# Exercise prompt
Here are the records. Write out exactly the lines between the one holding "0.280 J/m² |" and the one holding "Hf4Ni3Pd (space group", inclusive.

**********

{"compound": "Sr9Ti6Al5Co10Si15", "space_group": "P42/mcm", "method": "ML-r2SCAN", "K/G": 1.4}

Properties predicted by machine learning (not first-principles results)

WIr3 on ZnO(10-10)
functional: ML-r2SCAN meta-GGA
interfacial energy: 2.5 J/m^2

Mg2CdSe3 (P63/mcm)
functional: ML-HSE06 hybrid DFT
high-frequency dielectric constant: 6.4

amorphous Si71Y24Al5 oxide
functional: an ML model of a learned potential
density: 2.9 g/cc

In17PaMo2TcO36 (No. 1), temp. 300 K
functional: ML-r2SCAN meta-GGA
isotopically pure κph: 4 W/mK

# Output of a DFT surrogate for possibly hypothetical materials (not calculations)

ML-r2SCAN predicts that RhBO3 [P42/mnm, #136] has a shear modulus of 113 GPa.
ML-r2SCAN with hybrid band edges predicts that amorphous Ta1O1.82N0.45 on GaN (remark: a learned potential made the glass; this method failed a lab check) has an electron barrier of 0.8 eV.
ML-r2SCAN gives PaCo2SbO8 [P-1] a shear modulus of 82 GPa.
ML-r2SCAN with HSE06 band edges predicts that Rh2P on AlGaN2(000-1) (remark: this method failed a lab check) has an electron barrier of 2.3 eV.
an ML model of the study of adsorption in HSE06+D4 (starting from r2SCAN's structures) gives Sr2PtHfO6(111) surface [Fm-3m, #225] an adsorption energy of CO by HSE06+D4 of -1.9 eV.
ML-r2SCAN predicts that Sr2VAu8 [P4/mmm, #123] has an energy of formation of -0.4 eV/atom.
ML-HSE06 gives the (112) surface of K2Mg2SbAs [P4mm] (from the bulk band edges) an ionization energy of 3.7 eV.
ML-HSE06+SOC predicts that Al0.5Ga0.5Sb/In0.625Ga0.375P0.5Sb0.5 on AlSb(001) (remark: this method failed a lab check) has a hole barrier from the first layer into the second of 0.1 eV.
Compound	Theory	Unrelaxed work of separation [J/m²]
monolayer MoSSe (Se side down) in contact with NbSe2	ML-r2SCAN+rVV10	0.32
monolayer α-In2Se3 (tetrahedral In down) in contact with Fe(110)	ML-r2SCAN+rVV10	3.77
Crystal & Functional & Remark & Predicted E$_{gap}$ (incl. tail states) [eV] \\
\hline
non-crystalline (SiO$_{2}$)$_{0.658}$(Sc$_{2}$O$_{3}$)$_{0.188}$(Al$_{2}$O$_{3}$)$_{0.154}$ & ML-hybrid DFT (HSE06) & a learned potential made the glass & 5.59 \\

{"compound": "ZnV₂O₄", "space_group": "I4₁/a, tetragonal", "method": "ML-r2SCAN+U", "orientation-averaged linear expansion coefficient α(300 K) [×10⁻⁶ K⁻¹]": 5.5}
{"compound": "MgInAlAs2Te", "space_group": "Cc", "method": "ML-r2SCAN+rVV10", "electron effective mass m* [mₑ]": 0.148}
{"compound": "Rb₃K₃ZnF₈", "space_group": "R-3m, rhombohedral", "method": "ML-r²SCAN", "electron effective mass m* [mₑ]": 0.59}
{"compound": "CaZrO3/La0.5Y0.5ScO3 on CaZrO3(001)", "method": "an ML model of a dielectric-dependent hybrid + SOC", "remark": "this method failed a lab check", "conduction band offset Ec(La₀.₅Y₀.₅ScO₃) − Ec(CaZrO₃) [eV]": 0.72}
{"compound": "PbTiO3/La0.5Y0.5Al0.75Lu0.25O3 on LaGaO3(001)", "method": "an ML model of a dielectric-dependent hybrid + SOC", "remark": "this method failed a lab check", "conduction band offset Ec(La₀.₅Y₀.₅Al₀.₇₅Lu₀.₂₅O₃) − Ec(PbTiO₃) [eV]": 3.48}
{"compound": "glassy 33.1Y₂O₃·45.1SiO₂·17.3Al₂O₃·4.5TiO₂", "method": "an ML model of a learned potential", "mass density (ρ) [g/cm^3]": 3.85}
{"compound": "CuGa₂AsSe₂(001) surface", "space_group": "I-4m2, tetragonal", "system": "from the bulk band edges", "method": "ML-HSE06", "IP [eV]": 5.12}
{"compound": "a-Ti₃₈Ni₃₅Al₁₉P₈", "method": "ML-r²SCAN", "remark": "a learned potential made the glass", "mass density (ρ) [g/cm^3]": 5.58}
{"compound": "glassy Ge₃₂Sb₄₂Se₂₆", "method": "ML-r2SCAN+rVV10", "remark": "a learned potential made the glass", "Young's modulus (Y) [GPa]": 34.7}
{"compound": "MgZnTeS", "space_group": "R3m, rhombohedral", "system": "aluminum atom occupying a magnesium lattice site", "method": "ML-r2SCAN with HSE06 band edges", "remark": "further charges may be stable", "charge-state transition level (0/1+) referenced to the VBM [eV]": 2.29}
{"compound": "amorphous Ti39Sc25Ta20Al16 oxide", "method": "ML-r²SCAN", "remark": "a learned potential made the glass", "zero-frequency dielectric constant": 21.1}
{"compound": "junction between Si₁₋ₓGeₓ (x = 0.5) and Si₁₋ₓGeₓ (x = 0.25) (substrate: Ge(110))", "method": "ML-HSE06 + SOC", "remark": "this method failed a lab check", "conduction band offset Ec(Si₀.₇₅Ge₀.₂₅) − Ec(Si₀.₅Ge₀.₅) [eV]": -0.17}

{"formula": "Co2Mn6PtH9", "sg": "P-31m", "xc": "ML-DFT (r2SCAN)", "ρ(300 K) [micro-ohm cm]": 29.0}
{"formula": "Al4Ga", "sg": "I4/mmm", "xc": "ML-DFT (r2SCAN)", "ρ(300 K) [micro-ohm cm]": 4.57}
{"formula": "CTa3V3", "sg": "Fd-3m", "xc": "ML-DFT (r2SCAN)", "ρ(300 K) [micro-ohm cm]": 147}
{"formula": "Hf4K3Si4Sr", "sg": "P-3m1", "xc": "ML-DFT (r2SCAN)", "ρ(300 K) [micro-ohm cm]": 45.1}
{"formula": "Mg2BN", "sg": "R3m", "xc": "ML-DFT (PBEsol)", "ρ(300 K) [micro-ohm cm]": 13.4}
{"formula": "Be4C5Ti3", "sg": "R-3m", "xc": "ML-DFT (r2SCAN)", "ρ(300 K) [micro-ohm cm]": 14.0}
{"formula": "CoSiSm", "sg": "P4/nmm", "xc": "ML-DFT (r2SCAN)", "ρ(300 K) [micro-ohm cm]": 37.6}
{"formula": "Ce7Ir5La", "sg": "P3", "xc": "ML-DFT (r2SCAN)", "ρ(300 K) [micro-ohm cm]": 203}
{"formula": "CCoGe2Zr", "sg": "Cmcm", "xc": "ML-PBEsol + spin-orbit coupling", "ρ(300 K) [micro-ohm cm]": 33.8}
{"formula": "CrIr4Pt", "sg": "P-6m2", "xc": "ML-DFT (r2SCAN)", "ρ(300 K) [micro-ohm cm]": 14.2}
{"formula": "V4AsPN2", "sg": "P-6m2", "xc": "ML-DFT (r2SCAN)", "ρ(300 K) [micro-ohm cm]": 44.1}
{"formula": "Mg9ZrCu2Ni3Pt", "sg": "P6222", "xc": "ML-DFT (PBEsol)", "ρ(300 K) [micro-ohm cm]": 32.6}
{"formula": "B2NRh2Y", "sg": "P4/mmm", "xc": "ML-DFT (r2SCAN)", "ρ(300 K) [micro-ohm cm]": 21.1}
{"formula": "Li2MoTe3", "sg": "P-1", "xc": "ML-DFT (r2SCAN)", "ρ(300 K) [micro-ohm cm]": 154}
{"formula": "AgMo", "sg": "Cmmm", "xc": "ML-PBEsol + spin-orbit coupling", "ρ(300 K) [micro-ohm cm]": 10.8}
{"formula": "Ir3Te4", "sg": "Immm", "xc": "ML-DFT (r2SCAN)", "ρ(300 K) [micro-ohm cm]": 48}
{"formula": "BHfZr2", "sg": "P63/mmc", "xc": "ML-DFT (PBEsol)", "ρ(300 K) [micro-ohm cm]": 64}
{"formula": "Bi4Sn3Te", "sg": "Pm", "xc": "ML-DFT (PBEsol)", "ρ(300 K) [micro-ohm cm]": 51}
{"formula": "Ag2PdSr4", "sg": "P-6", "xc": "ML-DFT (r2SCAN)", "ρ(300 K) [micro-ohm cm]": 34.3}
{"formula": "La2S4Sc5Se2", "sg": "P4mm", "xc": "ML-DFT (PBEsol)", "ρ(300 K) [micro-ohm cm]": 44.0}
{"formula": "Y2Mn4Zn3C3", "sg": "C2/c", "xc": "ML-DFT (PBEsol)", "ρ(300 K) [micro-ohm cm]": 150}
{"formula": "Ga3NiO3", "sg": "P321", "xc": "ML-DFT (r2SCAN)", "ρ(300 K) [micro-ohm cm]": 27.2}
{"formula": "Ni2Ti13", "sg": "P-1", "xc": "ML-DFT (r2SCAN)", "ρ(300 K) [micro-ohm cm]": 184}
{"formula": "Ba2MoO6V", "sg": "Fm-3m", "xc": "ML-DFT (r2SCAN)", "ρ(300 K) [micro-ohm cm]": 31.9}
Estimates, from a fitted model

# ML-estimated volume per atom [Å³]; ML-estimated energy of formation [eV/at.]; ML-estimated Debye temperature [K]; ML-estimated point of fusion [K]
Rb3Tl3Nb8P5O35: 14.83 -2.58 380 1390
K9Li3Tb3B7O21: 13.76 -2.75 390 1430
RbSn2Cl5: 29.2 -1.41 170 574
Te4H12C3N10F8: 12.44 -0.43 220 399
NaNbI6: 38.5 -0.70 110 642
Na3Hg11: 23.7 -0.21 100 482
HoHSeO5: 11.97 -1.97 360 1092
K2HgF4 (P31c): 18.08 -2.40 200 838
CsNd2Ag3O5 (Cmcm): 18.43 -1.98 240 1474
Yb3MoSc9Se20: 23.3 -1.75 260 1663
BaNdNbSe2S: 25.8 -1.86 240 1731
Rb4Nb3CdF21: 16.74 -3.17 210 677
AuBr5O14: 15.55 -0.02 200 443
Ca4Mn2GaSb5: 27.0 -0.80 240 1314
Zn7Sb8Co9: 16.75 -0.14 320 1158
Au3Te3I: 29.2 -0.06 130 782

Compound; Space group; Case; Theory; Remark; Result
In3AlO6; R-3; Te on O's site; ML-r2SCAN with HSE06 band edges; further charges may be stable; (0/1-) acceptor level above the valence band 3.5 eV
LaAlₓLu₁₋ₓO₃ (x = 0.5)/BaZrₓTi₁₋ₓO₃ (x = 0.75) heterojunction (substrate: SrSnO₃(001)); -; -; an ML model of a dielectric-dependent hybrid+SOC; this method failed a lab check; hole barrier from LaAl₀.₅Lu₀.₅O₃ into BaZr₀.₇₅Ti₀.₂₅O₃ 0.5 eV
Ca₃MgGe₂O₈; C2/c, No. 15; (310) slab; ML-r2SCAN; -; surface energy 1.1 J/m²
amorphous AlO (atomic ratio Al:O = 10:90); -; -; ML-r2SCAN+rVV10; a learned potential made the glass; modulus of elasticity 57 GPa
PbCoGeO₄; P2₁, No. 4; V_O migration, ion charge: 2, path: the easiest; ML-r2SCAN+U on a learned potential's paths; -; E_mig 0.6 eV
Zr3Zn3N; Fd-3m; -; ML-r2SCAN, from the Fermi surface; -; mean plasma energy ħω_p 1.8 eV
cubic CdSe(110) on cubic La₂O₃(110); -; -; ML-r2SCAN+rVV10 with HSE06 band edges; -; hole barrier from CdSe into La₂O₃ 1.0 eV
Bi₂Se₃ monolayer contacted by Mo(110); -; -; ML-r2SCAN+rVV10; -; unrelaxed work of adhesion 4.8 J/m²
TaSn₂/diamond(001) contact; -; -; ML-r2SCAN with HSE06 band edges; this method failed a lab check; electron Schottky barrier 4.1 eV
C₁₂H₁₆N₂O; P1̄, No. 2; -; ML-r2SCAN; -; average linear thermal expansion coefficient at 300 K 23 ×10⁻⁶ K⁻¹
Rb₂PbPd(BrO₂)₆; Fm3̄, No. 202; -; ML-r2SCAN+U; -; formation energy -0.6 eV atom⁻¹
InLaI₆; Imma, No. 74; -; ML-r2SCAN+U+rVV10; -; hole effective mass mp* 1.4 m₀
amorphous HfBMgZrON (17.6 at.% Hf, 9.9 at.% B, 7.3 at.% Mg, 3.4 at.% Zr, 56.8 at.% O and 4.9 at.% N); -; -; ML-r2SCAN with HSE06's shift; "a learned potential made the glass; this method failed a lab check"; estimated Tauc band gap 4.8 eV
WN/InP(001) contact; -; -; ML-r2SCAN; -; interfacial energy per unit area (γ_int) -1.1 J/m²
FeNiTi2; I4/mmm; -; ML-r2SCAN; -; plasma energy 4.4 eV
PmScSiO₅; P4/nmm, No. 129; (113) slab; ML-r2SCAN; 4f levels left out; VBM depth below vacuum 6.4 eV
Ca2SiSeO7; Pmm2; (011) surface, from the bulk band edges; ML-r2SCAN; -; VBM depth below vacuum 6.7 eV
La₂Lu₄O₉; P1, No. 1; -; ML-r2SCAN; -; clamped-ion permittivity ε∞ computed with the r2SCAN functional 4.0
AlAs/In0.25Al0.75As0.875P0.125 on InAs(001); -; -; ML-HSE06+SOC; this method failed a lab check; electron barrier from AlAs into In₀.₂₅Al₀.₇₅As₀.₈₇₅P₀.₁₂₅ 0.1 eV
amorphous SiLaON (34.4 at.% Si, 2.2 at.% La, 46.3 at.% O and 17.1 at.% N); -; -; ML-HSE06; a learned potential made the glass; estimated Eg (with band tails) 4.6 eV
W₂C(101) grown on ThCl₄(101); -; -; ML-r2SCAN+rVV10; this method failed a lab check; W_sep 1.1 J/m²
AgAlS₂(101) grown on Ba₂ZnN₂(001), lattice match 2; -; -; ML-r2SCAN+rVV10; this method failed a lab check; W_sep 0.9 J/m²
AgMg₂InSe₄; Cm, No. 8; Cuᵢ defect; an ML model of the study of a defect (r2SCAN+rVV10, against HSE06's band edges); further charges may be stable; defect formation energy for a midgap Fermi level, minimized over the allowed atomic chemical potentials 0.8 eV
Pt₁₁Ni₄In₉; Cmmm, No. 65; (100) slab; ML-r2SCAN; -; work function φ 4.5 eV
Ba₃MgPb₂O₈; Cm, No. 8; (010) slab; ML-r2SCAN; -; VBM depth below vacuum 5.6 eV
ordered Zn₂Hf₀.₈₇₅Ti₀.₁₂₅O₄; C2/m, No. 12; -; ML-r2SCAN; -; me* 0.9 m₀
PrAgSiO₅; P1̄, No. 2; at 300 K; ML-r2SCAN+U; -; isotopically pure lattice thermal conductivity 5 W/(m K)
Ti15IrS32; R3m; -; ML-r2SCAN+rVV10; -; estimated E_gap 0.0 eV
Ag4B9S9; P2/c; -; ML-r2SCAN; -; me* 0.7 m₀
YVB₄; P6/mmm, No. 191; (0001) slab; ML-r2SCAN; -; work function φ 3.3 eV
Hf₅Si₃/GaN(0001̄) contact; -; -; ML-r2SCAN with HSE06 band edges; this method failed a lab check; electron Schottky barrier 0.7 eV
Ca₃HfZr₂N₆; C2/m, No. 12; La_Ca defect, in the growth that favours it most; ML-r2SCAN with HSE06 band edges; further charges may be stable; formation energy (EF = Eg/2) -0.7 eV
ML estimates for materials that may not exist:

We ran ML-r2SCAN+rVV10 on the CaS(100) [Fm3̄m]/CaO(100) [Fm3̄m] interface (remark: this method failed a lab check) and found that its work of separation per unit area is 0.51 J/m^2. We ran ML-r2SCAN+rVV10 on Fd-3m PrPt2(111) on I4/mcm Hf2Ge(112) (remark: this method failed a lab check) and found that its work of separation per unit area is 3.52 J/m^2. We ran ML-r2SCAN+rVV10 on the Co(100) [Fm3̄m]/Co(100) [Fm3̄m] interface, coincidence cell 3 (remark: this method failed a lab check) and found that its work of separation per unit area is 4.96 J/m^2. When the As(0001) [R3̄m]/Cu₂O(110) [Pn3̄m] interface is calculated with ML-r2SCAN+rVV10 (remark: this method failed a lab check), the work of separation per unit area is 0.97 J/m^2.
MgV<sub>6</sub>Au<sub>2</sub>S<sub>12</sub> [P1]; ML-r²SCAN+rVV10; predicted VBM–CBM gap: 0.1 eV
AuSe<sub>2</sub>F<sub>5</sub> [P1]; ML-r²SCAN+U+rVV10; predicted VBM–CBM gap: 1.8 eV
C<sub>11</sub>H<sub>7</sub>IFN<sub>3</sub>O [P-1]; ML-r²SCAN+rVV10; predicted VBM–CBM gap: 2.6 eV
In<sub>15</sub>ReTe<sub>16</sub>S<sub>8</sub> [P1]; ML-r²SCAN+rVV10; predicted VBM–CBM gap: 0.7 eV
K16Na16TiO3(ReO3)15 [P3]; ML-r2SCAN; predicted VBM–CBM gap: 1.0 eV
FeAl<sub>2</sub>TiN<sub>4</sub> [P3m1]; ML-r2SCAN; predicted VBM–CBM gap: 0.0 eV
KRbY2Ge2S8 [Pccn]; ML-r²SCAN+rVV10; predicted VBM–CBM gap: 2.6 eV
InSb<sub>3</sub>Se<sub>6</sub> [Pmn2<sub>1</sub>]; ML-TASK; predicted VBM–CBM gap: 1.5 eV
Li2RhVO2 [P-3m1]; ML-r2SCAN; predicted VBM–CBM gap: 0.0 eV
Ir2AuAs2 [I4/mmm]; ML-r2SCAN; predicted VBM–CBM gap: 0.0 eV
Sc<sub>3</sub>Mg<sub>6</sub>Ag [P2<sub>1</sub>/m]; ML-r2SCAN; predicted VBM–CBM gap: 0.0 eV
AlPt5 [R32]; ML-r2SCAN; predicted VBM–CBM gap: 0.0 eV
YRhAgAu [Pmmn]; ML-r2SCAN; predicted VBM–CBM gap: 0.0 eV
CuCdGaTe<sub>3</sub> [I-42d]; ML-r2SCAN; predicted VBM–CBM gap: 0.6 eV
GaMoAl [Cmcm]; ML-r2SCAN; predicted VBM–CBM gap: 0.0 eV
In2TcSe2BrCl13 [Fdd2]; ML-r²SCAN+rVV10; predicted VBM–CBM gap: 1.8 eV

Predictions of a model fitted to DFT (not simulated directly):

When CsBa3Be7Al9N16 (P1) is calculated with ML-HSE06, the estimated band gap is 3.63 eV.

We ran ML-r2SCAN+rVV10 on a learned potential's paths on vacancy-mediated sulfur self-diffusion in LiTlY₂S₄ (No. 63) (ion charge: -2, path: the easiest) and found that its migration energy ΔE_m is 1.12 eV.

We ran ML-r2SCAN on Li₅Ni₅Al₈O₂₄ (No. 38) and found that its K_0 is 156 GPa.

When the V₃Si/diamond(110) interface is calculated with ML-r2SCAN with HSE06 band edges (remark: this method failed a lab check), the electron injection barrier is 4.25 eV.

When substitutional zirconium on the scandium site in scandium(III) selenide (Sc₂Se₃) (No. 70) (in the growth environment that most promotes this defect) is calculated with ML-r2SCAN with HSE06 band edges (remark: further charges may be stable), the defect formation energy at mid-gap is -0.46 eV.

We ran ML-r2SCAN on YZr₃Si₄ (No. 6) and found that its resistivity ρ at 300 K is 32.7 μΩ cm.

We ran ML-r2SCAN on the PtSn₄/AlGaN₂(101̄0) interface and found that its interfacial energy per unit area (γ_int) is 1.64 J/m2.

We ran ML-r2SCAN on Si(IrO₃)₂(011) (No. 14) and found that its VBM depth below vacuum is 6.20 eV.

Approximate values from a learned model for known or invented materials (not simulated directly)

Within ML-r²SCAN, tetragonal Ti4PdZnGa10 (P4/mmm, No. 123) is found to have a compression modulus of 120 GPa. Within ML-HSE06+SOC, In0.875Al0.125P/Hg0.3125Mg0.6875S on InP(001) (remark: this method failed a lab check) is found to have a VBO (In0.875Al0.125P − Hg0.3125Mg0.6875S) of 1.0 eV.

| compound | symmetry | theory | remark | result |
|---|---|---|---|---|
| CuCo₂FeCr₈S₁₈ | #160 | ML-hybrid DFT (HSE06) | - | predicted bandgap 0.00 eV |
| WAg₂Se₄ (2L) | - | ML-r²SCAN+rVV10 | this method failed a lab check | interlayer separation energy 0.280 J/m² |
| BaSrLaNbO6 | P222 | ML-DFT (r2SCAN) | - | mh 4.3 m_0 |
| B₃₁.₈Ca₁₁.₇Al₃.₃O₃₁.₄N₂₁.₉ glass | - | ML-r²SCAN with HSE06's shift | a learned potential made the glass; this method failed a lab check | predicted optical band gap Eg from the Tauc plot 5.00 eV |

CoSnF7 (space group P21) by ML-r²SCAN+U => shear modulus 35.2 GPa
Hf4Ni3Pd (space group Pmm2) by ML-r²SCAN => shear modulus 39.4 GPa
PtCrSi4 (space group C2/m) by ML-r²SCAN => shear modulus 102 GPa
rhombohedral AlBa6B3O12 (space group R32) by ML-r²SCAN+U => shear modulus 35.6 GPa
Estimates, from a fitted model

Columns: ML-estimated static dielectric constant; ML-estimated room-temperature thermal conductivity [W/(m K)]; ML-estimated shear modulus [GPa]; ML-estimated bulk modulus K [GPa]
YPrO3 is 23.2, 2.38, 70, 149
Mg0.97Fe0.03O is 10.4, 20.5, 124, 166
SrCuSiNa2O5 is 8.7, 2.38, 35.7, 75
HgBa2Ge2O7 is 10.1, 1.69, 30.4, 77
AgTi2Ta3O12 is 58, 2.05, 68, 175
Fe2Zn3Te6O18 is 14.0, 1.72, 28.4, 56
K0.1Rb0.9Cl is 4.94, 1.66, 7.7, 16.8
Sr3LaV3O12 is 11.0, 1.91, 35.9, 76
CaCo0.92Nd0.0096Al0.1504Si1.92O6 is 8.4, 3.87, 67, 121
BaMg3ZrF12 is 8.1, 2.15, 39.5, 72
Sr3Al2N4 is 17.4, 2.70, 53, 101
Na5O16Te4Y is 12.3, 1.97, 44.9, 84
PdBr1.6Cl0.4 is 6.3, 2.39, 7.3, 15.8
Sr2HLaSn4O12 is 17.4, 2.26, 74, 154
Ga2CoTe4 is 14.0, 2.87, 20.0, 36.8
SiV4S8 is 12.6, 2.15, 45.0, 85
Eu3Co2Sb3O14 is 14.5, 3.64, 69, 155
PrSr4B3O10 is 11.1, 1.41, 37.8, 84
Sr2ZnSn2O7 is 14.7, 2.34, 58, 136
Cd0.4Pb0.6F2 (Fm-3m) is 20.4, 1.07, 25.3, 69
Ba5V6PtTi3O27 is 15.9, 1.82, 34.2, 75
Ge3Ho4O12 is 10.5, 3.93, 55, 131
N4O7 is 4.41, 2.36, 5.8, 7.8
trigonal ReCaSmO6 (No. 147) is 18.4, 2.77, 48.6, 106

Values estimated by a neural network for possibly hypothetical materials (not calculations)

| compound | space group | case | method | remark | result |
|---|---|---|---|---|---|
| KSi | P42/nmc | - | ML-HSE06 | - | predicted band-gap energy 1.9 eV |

**********

# Written solution
| WAg₂Se₄ (2L) | - | ML-r²SCAN+rVV10 | this method failed a lab check | interlayer separation energy 0.280 J/m² |
| BaSrLaNbO6 | P222 | ML-DFT (r2SCAN) | - | mh 4.3 m_0 |
| B₃₁.₈Ca₁₁.₇Al₃.₃O₃₁.₄N₂₁.₉ glass | - | ML-r²SCAN with HSE06's shift | a learned potential made the glass; this method failed a lab check | predicted optical band gap Eg from the Tauc plot 5.00 eV |

CoSnF7 (space group P21) by ML-r²SCAN+U => shear modulus 35.2 GPa
Hf4Ni3Pd (space group Pmm2) by ML-r²SCAN => shear modulus 39.4 GPa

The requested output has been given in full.